» **Exercise**:
With no edits of any kind, print each record that follows.

(Supplied material)

Relaxed crystal structures

NpOCl4 (I4/m), relaxed in r2SCAN+rVV10:
{"group": "I4/m", "cell": {"a": 8.758, "c": 4.047}, "sites": [["Np", "2a", 0, 0, 0], ["O", "2b", 0, 0, 0.5], ["Cl", "8h", 0.0727, 0.2708, 0]]}

PaOCl3 (C2/m), relaxed in r2SCAN+rVV10:
{"group": "C2/m", "cell": {"a": 15.821, "b": 3.947, "c": 9.282, "beta": 118.65}, "sites": [["Pa", "4i", 0.2097, 0, 0.804], ["O", "4i", 0.2748, 0, 0.0885], ["Cl", "4i", 0.3313, 0, 0.4339], ["Cl", "4i", 0.3794, 0, 0.8536], ["Cl", "4i", 0.0371, 0, 0.7415]]}

B3O4Cl (P21), relaxed in r2SCAN+rVV10:
{"group": "P2_1", "cell": {"a": 5.13, "b": 8.808, "c": 5.266, "beta": 107.42}, "sites": [["B", "2a", 0.9665, 0.095, 0.0169], ["B", "2a", 0.8797, 0.3488, 0.1225], ["B", "2a", 0.691, 0.1426, 0.2953], ["O", "2a", 0.0973, 0.0019, 0.8891], ["O", "2a", -0.0009, 0.2488, -0.0081], ["O", "2a", 0.8073, 0.0408, 0.1672], ["O", "2a", 0.7252, 0.2945, 0.277], ["Cl", "2a", 0.4899, 0.0758, 0.4913]]}

Pa2O3Cl4 (C2/m), relaxed in r2SCAN+rVV10:
{"group": "C2/m", "cell": {"a": 23.83, "b": 3.97, "c": 9.473, "beta": 112.61}, "sites": [["Pa", "4i", 0.3205, 0, 0.857], ["Pa", "4i", 0.1362, 0, 0.777], ["O", "4i", 0.2276, 0, 0.8092], ["O", "4i", 0.358, 0, 0.1219], ["O", "4i", 0.1754, 0, 0.0428], ["Cl", "4i", 0.3809, 0, 0.4454], ["Cl", "4i", 0.1988, 0, 0.3653], ["Cl", "4i", 0.4285, 0, 0.8803], ["Cl", "4i", 0.0246, 0, 0.7264]]}

Pa3O5Cl5 (Amm2), relaxed in r2SCAN+rVV10:
{"group": "Amm2", "cell": {"a": 3.933, "b": 12.618, "c": 11.521}, "sites": [["Pa", "2b", 0.5, 0, 0.5], ["Pa", "4d", 0, 0.1576, 0.2924], ["O", "4d", 0, 0.0963, 0.4787], ["O", "4e", 0.5, 0.1092, 0.3475], ["O", "2a", 0, 0, 0.2326], ["Cl", "2b", 0.5, 0, 0.717], ["Cl", "4e", 0.5, 0.2309, 0.1346], ["Cl", "4d", 0, 0.3384, 0.3843]]}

(End Supplied material)

» **Exercise solution**:
Relaxed crystal structures

NpOCl4 (I4/m), relaxed in r2SCAN+rVV10:
{"group": "I4/m", "cell": {"a": 8.758, "c": 4.047}, "sites": [["Np", "2a", 0, 0, 0], ["O", "2b", 0, 0, 0.5], ["Cl", "8h", 0.0727, 0.2708, 0]]}

PaOCl3 (C2/m), relaxed in r2SCAN+rVV10:
{"group": "C2/m", "cell": {"a": 15.821, "b": 3.947, "c": 9.282, "beta": 118.65}, "sites": [["Pa", "4i", 0.2097, 0, 0.804], ["O", "4i", 0.2748, 0, 0.0885], ["Cl", "4i", 0.3313, 0, 0.4339], ["Cl", "4i", 0.3794, 0, 0.8536], ["Cl", "4i", 0.0371, 0, 0.7415]]}

B3O4Cl (P21), relaxed in r2SCAN+rVV10:
{"group": "P2_1", "cell": {"a": 5.13, "b": 8.808, "c": 5.266, "beta": 107.42}, "sites": [["B", "2a", 0.9665, 0.095, 0.0169], ["B", "2a", 0.8797, 0.3488, 0.1225], ["B", "2a", 0.691, 0.1426, 0.2953], ["O", "2a", 0.0973, 0.0019, 0.8891], ["O", "2a", -0.0009, 0.2488, -0.0081], ["O", "2a", 0.8073, 0.0408, 0.1672], ["O", "2a", 0.7252, 0.2945, 0.277], ["Cl", "2a", 0.4899, 0.0758, 0.4913]]}

Pa2O3Cl4 (C2/m), relaxed in r2SCAN+rVV10:
{"group": "C2/m", "cell": {"a": 23.83, "b": 3.97, "c": 9.473, "beta": 112.61}, "sites": [["Pa", "4i", 0.3205, 0, 0.857], ["Pa", "4i", 0.1362, 0, 0.777], ["O", "4i", 0.2276, 0, 0.8092], ["O", "4i", 0.358, 0, 0.1219], ["O", "4i", 0.1754, 0, 0.0428], ["Cl", "4i", 0.3809, 0, 0.4454], ["Cl", "4i", 0.1988, 0, 0.3653], ["Cl", "4i", 0.4285, 0, 0.8803], ["Cl", "4i", 0.0246, 0, 0.7264]]}

Pa3O5Cl5 (Amm2), relaxed in r2SCAN+rVV10:
{"group": "Amm2", "cell": {"a": 3.933, "b": 12.618, "c": 11.521}, "sites": [["Pa", "2b", 0.5, 0, 0.5], ["Pa", "4d", 0, 0.1576, 0.2924], ["O", "4d", 0, 0.0963, 0.4787], ["O", "4e", 0.5, 0.1092, 0.3475], ["O", "2a", 0, 0, 0.2326], ["Cl", "2b", 0.5, 0, 0.717], ["Cl", "4e", 0.5, 0.2309, 0.1346], ["Cl", "4d", 0, 0.3384, 0.3843]]}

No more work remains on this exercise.